◆ **Exercise aim**:
For the entries below, print exactly the lines between the line holding "amorphous YAlSiOx (Y:Al:Si" and the line holding "NaLiTa4Te3 (space group", inclusive, and nothing else.
----
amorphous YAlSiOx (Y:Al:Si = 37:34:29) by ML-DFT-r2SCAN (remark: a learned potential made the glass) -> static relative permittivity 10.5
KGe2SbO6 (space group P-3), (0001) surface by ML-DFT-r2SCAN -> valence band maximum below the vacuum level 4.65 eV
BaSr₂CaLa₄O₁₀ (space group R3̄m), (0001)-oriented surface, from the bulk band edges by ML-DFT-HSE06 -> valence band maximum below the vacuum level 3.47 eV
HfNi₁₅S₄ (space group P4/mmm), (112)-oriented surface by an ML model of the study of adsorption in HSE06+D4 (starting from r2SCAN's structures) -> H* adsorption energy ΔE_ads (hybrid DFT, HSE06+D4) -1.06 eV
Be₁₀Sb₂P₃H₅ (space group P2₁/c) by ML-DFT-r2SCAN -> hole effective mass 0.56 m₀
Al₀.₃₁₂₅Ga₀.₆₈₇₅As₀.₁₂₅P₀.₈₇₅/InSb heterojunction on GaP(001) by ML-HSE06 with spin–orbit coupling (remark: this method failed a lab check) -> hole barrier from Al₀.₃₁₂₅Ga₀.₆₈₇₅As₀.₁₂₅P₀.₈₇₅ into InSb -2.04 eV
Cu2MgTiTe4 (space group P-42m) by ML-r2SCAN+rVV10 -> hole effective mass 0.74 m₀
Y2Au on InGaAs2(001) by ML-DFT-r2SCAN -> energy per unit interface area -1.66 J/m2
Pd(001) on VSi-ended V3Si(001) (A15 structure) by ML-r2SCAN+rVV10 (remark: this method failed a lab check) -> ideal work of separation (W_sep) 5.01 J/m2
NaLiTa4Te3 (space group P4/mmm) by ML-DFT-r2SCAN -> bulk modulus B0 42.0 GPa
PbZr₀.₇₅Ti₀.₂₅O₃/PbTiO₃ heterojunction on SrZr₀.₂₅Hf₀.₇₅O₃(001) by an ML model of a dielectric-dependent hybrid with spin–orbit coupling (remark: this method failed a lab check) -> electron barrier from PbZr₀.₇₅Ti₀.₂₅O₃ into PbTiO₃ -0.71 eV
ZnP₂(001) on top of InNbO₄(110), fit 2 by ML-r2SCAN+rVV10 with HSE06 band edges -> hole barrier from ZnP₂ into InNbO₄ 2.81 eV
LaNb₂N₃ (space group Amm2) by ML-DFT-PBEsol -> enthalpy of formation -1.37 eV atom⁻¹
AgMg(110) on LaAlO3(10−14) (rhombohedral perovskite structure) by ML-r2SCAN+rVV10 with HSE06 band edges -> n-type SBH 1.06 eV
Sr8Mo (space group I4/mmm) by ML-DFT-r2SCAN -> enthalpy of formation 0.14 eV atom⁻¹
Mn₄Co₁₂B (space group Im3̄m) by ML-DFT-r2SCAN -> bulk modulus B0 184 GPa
----
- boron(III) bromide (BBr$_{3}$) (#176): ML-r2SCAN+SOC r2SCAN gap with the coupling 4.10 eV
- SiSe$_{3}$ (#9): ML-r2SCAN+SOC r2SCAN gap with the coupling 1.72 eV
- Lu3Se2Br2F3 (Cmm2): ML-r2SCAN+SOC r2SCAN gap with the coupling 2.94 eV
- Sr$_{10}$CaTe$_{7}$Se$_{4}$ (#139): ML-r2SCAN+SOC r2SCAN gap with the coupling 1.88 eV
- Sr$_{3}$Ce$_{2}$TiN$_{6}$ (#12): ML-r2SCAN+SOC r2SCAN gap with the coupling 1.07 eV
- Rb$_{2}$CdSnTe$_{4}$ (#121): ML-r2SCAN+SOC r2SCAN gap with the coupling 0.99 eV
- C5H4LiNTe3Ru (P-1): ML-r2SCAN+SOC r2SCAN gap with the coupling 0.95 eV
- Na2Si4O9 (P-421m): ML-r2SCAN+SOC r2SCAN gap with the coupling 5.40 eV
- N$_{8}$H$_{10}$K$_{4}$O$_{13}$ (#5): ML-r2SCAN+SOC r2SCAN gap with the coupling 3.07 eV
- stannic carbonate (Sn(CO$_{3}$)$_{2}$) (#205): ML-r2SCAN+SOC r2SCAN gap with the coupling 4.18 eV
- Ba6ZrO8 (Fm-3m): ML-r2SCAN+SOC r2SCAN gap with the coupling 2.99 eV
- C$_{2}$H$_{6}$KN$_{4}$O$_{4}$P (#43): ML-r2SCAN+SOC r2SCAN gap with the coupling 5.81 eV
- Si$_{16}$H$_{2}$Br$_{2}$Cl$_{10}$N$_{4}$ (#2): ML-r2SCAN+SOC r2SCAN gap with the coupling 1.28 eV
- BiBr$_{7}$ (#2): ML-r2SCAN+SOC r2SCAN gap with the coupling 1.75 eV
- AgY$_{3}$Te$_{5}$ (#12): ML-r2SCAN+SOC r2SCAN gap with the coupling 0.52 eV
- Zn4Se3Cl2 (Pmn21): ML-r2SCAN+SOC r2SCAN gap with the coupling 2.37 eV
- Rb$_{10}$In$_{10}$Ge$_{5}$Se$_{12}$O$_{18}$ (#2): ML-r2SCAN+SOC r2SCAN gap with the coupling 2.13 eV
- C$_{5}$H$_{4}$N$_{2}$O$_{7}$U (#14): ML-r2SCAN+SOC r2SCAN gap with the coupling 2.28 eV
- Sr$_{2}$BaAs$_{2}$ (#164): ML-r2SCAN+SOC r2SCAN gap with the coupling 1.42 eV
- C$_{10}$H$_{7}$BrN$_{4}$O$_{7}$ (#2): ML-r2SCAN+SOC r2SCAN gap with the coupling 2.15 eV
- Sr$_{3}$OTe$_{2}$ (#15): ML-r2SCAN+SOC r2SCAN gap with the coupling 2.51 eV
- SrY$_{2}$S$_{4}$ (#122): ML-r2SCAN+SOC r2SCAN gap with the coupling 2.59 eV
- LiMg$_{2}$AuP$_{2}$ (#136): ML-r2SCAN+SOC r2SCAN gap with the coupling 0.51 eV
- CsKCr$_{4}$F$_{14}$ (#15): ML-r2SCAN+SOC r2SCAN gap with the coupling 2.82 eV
----
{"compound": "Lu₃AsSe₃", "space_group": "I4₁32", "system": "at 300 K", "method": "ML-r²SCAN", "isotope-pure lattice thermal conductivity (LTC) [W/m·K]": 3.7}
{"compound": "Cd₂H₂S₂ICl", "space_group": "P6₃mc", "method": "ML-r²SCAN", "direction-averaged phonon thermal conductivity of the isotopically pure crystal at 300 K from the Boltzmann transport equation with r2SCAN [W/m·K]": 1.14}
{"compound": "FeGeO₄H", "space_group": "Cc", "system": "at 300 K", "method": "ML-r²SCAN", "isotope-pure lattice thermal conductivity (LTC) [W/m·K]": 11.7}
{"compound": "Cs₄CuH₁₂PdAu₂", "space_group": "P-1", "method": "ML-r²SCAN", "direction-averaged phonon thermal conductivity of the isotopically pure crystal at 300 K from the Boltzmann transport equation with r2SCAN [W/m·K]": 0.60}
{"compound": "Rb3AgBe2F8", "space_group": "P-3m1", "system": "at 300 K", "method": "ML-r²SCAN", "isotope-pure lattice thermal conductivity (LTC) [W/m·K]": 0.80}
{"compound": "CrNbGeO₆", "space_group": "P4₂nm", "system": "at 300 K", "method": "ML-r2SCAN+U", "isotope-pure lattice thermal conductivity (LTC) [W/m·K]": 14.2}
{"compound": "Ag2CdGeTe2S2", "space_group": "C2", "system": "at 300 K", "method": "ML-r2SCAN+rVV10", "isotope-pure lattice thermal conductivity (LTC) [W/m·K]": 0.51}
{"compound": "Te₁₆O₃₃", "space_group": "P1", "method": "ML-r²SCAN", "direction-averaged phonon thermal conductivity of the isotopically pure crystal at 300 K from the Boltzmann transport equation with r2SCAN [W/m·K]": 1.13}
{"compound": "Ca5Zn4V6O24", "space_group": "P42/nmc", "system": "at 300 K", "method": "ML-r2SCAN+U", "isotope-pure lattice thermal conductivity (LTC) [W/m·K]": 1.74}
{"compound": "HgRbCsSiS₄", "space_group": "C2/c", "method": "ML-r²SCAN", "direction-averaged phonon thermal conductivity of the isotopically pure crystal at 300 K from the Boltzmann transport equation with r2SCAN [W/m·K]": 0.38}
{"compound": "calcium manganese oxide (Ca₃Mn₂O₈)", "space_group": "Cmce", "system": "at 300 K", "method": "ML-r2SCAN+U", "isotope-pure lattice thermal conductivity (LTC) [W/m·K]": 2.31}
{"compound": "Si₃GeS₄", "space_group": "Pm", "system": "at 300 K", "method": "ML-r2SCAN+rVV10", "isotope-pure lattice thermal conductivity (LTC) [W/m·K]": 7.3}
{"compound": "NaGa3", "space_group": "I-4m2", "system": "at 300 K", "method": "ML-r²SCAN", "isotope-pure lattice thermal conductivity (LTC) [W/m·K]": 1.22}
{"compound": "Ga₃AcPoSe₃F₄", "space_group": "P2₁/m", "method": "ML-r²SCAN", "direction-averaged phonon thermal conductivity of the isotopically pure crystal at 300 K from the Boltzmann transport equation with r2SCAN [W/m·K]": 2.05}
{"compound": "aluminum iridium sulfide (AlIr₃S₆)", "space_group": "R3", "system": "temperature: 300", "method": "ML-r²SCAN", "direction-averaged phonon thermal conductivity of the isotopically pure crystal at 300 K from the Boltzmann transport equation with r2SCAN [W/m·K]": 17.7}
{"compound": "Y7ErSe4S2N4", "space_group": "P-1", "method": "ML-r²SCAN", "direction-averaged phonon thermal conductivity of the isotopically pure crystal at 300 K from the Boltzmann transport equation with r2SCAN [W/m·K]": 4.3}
----
◆ **Output for this task**:
amorphous YAlSiOx (Y:Al:Si = 37:34:29) by ML-DFT-r2SCAN (remark: a learned potential made the glass) -> static relative permittivity 10.5
KGe2SbO6 (space group P-3), (0001) surface by ML-DFT-r2SCAN -> valence band maximum below the vacuum level 4.65 eV
BaSr₂CaLa₄O₁₀ (space group R3̄m), (0001)-oriented surface, from the bulk band edges by ML-DFT-HSE06 -> valence band maximum below the vacuum level 3.47 eV
HfNi₁₅S₄ (space group P4/mmm), (112)-oriented surface by an ML model of the study of adsorption in HSE06+D4 (starting from r2SCAN's structures) -> H* adsorption energy ΔE_ads (hybrid DFT, HSE06+D4) -1.06 eV
Be₁₀Sb₂P₃H₅ (space group P2₁/c) by ML-DFT-r2SCAN -> hole effective mass 0.56 m₀
Al₀.₃₁₂₅Ga₀.₆₈₇₅As₀.₁₂₅P₀.₈₇₅/InSb heterojunction on GaP(001) by ML-HSE06 with spin–orbit coupling (remark: this method failed a lab check) -> hole barrier from Al₀.₃₁₂₅Ga₀.₆₈₇₅As₀.₁₂₅P₀.₈₇₅ into InSb -2.04 eV
Cu2MgTiTe4 (space group P-42m) by ML-r2SCAN+rVV10 -> hole effective mass 0.74 m₀
Y2Au on InGaAs2(001) by ML-DFT-r2SCAN -> energy per unit interface area -1.66 J/m2
Pd(001) on VSi-ended V3Si(001) (A15 structure) by ML-r2SCAN+rVV10 (remark: this method failed a lab check) -> ideal work of separation (W_sep) 5.01 J/m2
NaLiTa4Te3 (space group P4/mmm) by ML-DFT-r2SCAN -> bulk modulus B0 42.0 GPa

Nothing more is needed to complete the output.